> **BRIEF**
In the listing that follows, the range to quote begins at the line that has "Each is one" and ends after the line that has "N 24.386 4.174 17.161"; quote it verbatim and add nothing.

> **THE RECORDS**
Content starts
Relaxed point defects in B3NLa (I4/mmm)

Each is one defect in a periodic cell, named by the atoms that it adds and removes. Nearby atoms may have rearranged, and its site needn't be the most stable one. Unless it was free, the lattice is the bulk crystal's, which may come from another functional.

One N vacancy (B54La18N17), relaxed in r2SCAN:
89
Lattice="6.0966 6.0966 7.2338 6.0966 -6.0966 7.2338 24.3863 0 14.4676" pbc="T T T"
N 4.174 0 2.693
La 8.144 0 5.019
B 6.097 -2.078 5.982
B 6.097 2.078 5.982
B 7.319 -2.029 7.232
B 8.944 -2.025 7.203
B 6.097 -0.812 7.189
B 10.166 -0.808 7.215
B 6.097 0.812 7.189
B 10.166 0.808 7.215
B 7.319 2.029 7.232
B 8.944 2.025 7.203
B 10.171 -2.022 8.467
B 10.171 2.022 8.467
La 8.208 -3.985 9.386
La 8.208 3.985 9.386
La 8.115 0 9.454
La 12.193 0 9.453
N 10.163 -2.03 9.907
N 14.223 -2.03 9.907
N 10.163 2.03 9.907
N 14.223 2.03 9.907
N 12.193 -3.958 11.782
N 16.151 0 11.782
N 12.193 3.958 11.782
N 12.193 0 11.892
La 14.197 -2.003 12.264
La 18.29 -2.048 12.253
La 14.197 2.003 12.264
La 18.29 2.048 12.253
B 16.272 -4.079 13.178
B 16.212 0 13.216
B 20.367 0 13.216
B 16.272 4.079 13.178
B 12.193 0 13.337
B 17.482 -4.07 14.449
B 19.098 -4.07 14.449
B 16.265 -2.847 14.437
B 20.315 -2.847 14.437
B 17.478 0 14.423
B 19.101 0 14.423
B 16.265 2.847 14.437
B 20.315 2.847 14.437
B 17.482 4.07 14.449
B 19.098 4.07 14.449
B 16.26 -1.222 14.466
B 20.319 -1.222 14.466
B 15.034 0 14.521
B 21.545 0 14.521
B 16.26 1.222 14.466
B 20.319 1.222 14.466
B 13.407 0 14.621
B 23.172 0 14.621
B 20.312 -4.075 15.701
B 16.303 0 15.725
B 20.277 0 15.725
B 20.312 4.075 15.701
B 24.386 0 15.922
La 22.275 -2.111 16.62
La 22.275 2.111 16.62
La 18.29 -2.018 16.687
La 18.29 2.018 16.687
N 24.386 -4.174 17.161
N 20.212 0 17.161
N 24.386 4.174 17.161
N 22.435 -1.952 18.973
N 26.338 -1.952 18.973
N 22.435 1.952 18.973
N 26.338 1.952 18.973
La 28.48 -4.093 19.498
La 24.386 0 19.531
La 28.435 0 19.487
La 28.48 4.093 19.498
B 26.404 -2.017 20.412
B 26.404 2.017 20.412
B 27.636 -2.025 21.67
B 29.261 -2.029 21.7
B 26.413 -0.808 21.683
B 26.413 0.808 21.683
B 27.636 2.025 21.67
B 29.261 2.029 21.7
B 30.483 -3.255 21.755
B 30.483 3.255 21.755
B 30.483 -4.882 21.855
B 30.483 4.882 21.855
B 30.483 -1.987 22.958
B 30.483 1.987 22.958
La 28.465 0 23.921
N 32.622 0 26.249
Content ends
> **RESPONSE**
Each is one defect in a periodic cell, named by the atoms that it adds and removes. Nearby atoms may have rearranged, and its site needn't be the most stable one. Unless it was free, the lattice is the bulk crystal's, which may come from another functional.

One N vacancy (B54La18N17), relaxed in r2SCAN:
89
Lattice="6.0966 6.0966 7.2338 6.0966 -6.0966 7.2338 24.3863 0 14.4676" pbc="T T T"
N 4.174 0 2.693
La 8.144 0 5.019
B 6.097 -2.078 5.982
B 6.097 2.078 5.982
B 7.319 -2.029 7.232
B 8.944 -2.025 7.203
B 6.097 -0.812 7.189
B 10.166 -0.808 7.215
B 6.097 0.812 7.189
B 10.166 0.808 7.215
B 7.319 2.029 7.232
B 8.944 2.025 7.203
B 10.171 -2.022 8.467
B 10.171 2.022 8.467
La 8.208 -3.985 9.386
La 8.208 3.985 9.386
La 8.115 0 9.454
La 12.193 0 9.453
N 10.163 -2.03 9.907
N 14.223 -2.03 9.907
N 10.163 2.03 9.907
N 14.223 2.03 9.907
N 12.193 -3.958 11.782
N 16.151 0 11.782
N 12.193 3.958 11.782
N 12.193 0 11.892
La 14.197 -2.003 12.264
La 18.29 -2.048 12.253
La 14.197 2.003 12.264
La 18.29 2.048 12.253
B 16.272 -4.079 13.178
B 16.212 0 13.216
B 20.367 0 13.216
B 16.272 4.079 13.178
B 12.193 0 13.337
B 17.482 -4.07 14.449
B 19.098 -4.07 14.449
B 16.265 -2.847 14.437
B 20.315 -2.847 14.437
B 17.478 0 14.423
B 19.101 0 14.423
B 16.265 2.847 14.437
B 20.315 2.847 14.437
B 17.482 4.07 14.449
B 19.098 4.07 14.449
B 16.26 -1.222 14.466
B 20.319 -1.222 14.466
B 15.034 0 14.521
B 21.545 0 14.521
B 16.26 1.222 14.466
B 20.319 1.222 14.466
B 13.407 0 14.621
B 23.172 0 14.621
B 20.312 -4.075 15.701
B 16.303 0 15.725
B 20.277 0 15.725
B 20.312 4.075 15.701
B 24.386 0 15.922
La 22.275 -2.111 16.62
La 22.275 2.111 16.62
La 18.29 -2.018 16.687
La 18.29 2.018 16.687
N 24.386 -4.174 17.161
N 20.212 0 17.161
N 24.386 4.174 17.161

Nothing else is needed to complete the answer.